Problem to solve:
Please find the lines in the entries below that contain the word "substituted", and copy each one.

Data extracts below:

HCl* + O* → OH* + Cl* on the silicon-terminated (10-12) surface of TaSi2 by optB88-vdW//rev-vdW-DF2 (remark: not checked against measurements; the surface itself rearranges) -> energy change of the surface reaction, each species adsorbed on its own -0.59 eV
clean Si(001)-(2×1), reaction SiH4(g) → SiH3* + H* (dissociative adsorption; SiH3 goes to the P atom and H to the Si atom) at the two atoms of one dimer (bare Si and bare P), 2.36 nm² surface cell by r2SCAN+rVV10 -> ΔZPE‡ (transition state minus adsorbed state) -0.01 eV, ZPE correction to the transition state energy, referenced to the separated reactants 0.03 eV, ΔZPE_ads before reaction 0.03 eV, zero-point correction to ΔE_rxn, from the separated reactants to the product 0.06 eV
the reaction H2O* + I* → HI* + OH* on Rh(111) by optB88-vdW//rev-vdW-DF2 (remark: the same calculation in rev-vdW-DF2 missed its lab check) -> transition-state energy relative to the separately adsorbed reactants 1.94 eV
amorphous HfO2 with 6.7 OH/nm², reaction [C5H7O2]* + Hf(NEtMe)4 → NEtMe* + [C5H7O2]Hf(NEtMe)3* (Hf(NEtMe)4 = tetrakis(ethylmethylamido)hafnium) at a full inhibitor layer of acetylacetone (enol) (bound by Hacac + OH* → C5H7O2* + H2O; 3.3 per nm²), 1.19 nm² supercell by rev-vdW-DF2//r2SCAN+rVV10 (remark: not checked against measurements; a product has no bond to the surface, and might desorb; one patch of a glass that a learned potential made) -> reaction energy with the products still adsorbed, referenced to the separated reactants -0.50 eV
Pca2₁ Hf0.5Zr0.5O2, epitaxially strained to the (111) plane of the polar phase at +3% biaxial strain, in its own lowest-energy orientation, single Hf16Zr16O64 SQS by r2SCAN+rVV10 (remark: not checked against measurements) -> relative energy with respect to the ferroelectric Pca2_1 film 0.0 meV per formula unit
atomic C on the Ru/Si-terminated CsCl-type RuSi(110) surface, 1.4 C atoms/nm², most stable site by rev-vdW-DF2 (remark: this method missed its lab check on pure metals) -> C adsorption energy relative to gas-phase CH4 − 2 H2 (negative = exothermic) 2.27 eV
(10-14)-oriented FeCl2 surface, reaction Fe* + CO(g) → Fe(CO)* at a top Fe atom (originally bonded to 5 Cl), 1.50 nm² surface cell by RPBE//r2SCAN+rVV10 (remark: not checked against measurements; another spin state is close in energy; its electronic state is in doubt) -> energy of reaction for ligand uptake -0.23 eV
H-terminated 4H-SiC(000-1) with bilayer steps, reaction SiH2(g) + H* → SiH3* (insertion in a surface bond) at a surface Si atom at a step's edge, 2.62 nm² surface cell by RPBE//r2SCAN+rVV10 (remark: not checked against measurements) -> activation barrier from the adsorbed state 0.24 eV, reverse barrier 1.56 eV
antipolar Pbca Hf0.5Zr0.5O2 co-doped with 3.12% Ga and 3.12% Sc on the cation sublattice and charge-compensated by 1.56% vacancies on the O sublattice, zero external stress, random alloy modelled by one Hf15Zr15GaScO63 SQS by r2SCAN+rVV10 (remark: not checked against measurements) -> calculated energy band gap (counting any defect levels) 4.16 eV
reaction [Sb(C3H2O4)(OH)(H2O)] + H2O ⇌ [Sb(C3H2O4)(OH)2(H2O)]⁻ + H⁺ in aqueous solution, ligand, in any protonation state: malonate by LC-ωPBE-D3(BJ)/SMD//B3LYP-D4 with no outer waters and a literature proton hydration energy (remark: the same calculation in ωB97M-V/SMD missed its lab check; the method's mean absolute error on like measurements is 4.1 log units) -> acid ionization constant (pK_a) at 25 °C 8.2
aqueous cleavage of the Si-N bond of Si(OH)2-NH in the ring Si(OH)2NH(SiH2NH)2 (a cluster model of silicon nitride) by F⁻, 3 added explicit waters, c(etchant) = 1 mol/L, along the associative path by r2SCAN-D4/SMD//B3LYP-D4 (remark: this method missed its lab check; in ωB97M-V/SMD it lies below a neighboring minimum, so is no barrier from that side) -> ΔG(TS3, Si–N cleavage + H transfer) vs. separated reactants at 25 °C 49.3 kJ mol⁻¹
O vacancy near the amorphous SiO2/amorphous InGaZnO4 interface, 2.2 Å deep in a-InGaZnO4, measured from interface 2 by HISS (remark: one site in one model; shallow levels aren't counted; the defect moves or rebonds away from this site; a lower structure may be missing) -> stable defect charge at EF − EV = 0, with EV that of a-InGaZnO4 2 e, q at EF = E_CBM of amorphous InGaZnO4 0.00 e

CoTi [Pm-3m], (110) surface, 12.5 Å thick layer by GGA-PBEsol (remark: doubtful) -> density of states within about 0.2 eV of the Fermi level 0.984 states/eV per atom
NiPt [P-6m2], (11-20) surface, 8.2 Å film by GGA-PBE -> density of states within about 0.2 eV of the Fermi level 1.513 states/eV per atom, spin polarisation near the Fermi level -63.58 %, largest spin moment on one atom 0.907 μB
4H-Ag [P63/mmc] by PW91 -> density of states within about 0.2 eV of the Fermi level 0.279 states/eV per atom, mean Fermi velocity 13.65 10⁵ m/s
Ta [Im-3m] by DFT-LDA -> density of states within about 0.2 eV of the Fermi level 1.383 states/eV per atom, mean Fermi velocity 5.884 10⁵ m/s
WGeSi [Cmmm], (100) surface, 4.7 Å thick layer by r²SCAN -> density of states within about 0.2 eV of the Fermi level 0.631 states/eV per atom
HfTiN2 [P-6m2] by GGA-PBEsol -> density of states within about 0.2 eV of the Fermi level 0.267 states/eV per atom, mean Fermi velocity 4.252 10⁵ m/s, shear modulus (Hill average) 160.7 GPa, Young's modulus (Hill average) 405.3 GPa, elastic constant C11 546.3 GPa, elastic constant C12 157.2 GPa
V2HfTa2C5 [Imm2], (010) surface, 4.4 Å film by GGA-PBE -> density of states within about 0.2 eV of the Fermi level 0.453 states/eV per atom
TaC, (001)-oriented slab, thickness ≈ 11 Å, Nb substituted for the outermost Ta by GGA-PBEsol -> density of states within about 0.2 eV of the Fermi level 0.335 states/eV per atom
PtTe [R-3m], (10-11) surface, 6.8 Å film by GGA-PBEsol -> density of states within about 0.2 eV of the Fermi level 0.453 states/eV per atom
WMo [Cmmm], (010) surface, 8.9 Å thick layer by WC -> density of states within about 0.2 eV of the Fermi level 0.768 states/eV per atom
In [I4/mmm], (001) surface, 14.0 Å thick layer by GGA-PBEsol -> density of states within about 0.2 eV of the Fermi level 0.497 states/eV per atom
CuO [P42/mmc], (101) surface, 10.2 Å thick layer by GGA-PBEsol -> density of states within about 0.2 eV of the Fermi level 0.619 states/eV per atom
AuCuSn8 [C222], (100) surface, 6.7 Å film by revPBE -> density of states within about 0.2 eV of the Fermi level 0.385 states/eV per atom
W2B [I4/mcm], (101) surface, 9.0 Å thick layer by r²SCAN -> density of states within about 0.2 eV of the Fermi level 0.514 states/eV per atom
Ag2CuAl2, (001) film, about 9 Å thick ({110} on the underlying tetragonal axes) by LDA (VWN) -> density of states within about 0.2 eV of the Fermi level 0.315 states/eV per atom
TiNbO4 [I-4m2], (100) surface, 5.9 Å film by GGA-PBEsol -> density of states within about 0.2 eV of the Fermi level 0.342 states/eV per atom, spin polarisation near the Fermi level 29.76 %, largest spin moment on one atom 0.145 μB
RuCuAl4 [I422] by vdW-DF-C09 -> density of states within about 0.2 eV of the Fermi level 0.506 states/eV per atom
TiMoC [P3m1] by DFT-LDA -> density of states within about 0.2 eV of the Fermi level 0.670 states/eV per atom, mean Fermi velocity 2.017 10⁵ m/s
FeB-type HfSi by MS2 -> density of states within about 0.2 eV of the Fermi level 0.210 states/eV per atom
dhcp K, (10-10) surface, 12.2 Å thick layer by GGA-PBE -> density of states within about 0.2 eV of the Fermi level 0.801 states/eV per atom
VO2, (100)-oriented slab, thickness ≈ 11 Å, Se substituted for the outermost O by PW91 -> density of states within about 0.2 eV of the Fermi level 0.460 states/eV per atom, spin polarisation near the Fermi level 81.35 %, largest spin moment on one atom 1.298 μB
FeOCl [Pmmn], 2D form, layer number N = 1 by DFT-LDA (remark: not the ground state) -> density of states within about 0.2 eV of the Fermi level 1.211 states/eV per atom, spin polarisation near the Fermi level -46.19 %, largest spin moment on one atom 3.111 μB
RhCo [P-6m2], (11-20) surface, 8.0 Å thick layer by r2SCAN+rVV10 -> density of states within about 0.2 eV of the Fermi level 0.862 states/eV per atom, spin polarisation near the Fermi level -43.11 %, largest spin moment on one atom 2.273 μB
ScNb2VB4 [Amm2], (010) surface, 8.3 Å thick layer by GGA-PBE -> density of states within about 0.2 eV of the Fermi level 0.707 states/eV per atom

End of Data extracts.

Solution below:
TaC, (001)-oriented slab, thickness ≈ 11 Å, Nb substituted for the outermost Ta by GGA-PBEsol -> density of states within about 0.2 eV of the Fermi level 0.335 states/eV per atom
VO2, (100)-oriented slab, thickness ≈ 11 Å, Se substituted for the outermost O by PW91 -> density of states within about 0.2 eV of the Fermi level 0.460 states/eV per atom, spin polarisation near the Fermi level 81.35 %, largest spin moment on one atom 1.298 μB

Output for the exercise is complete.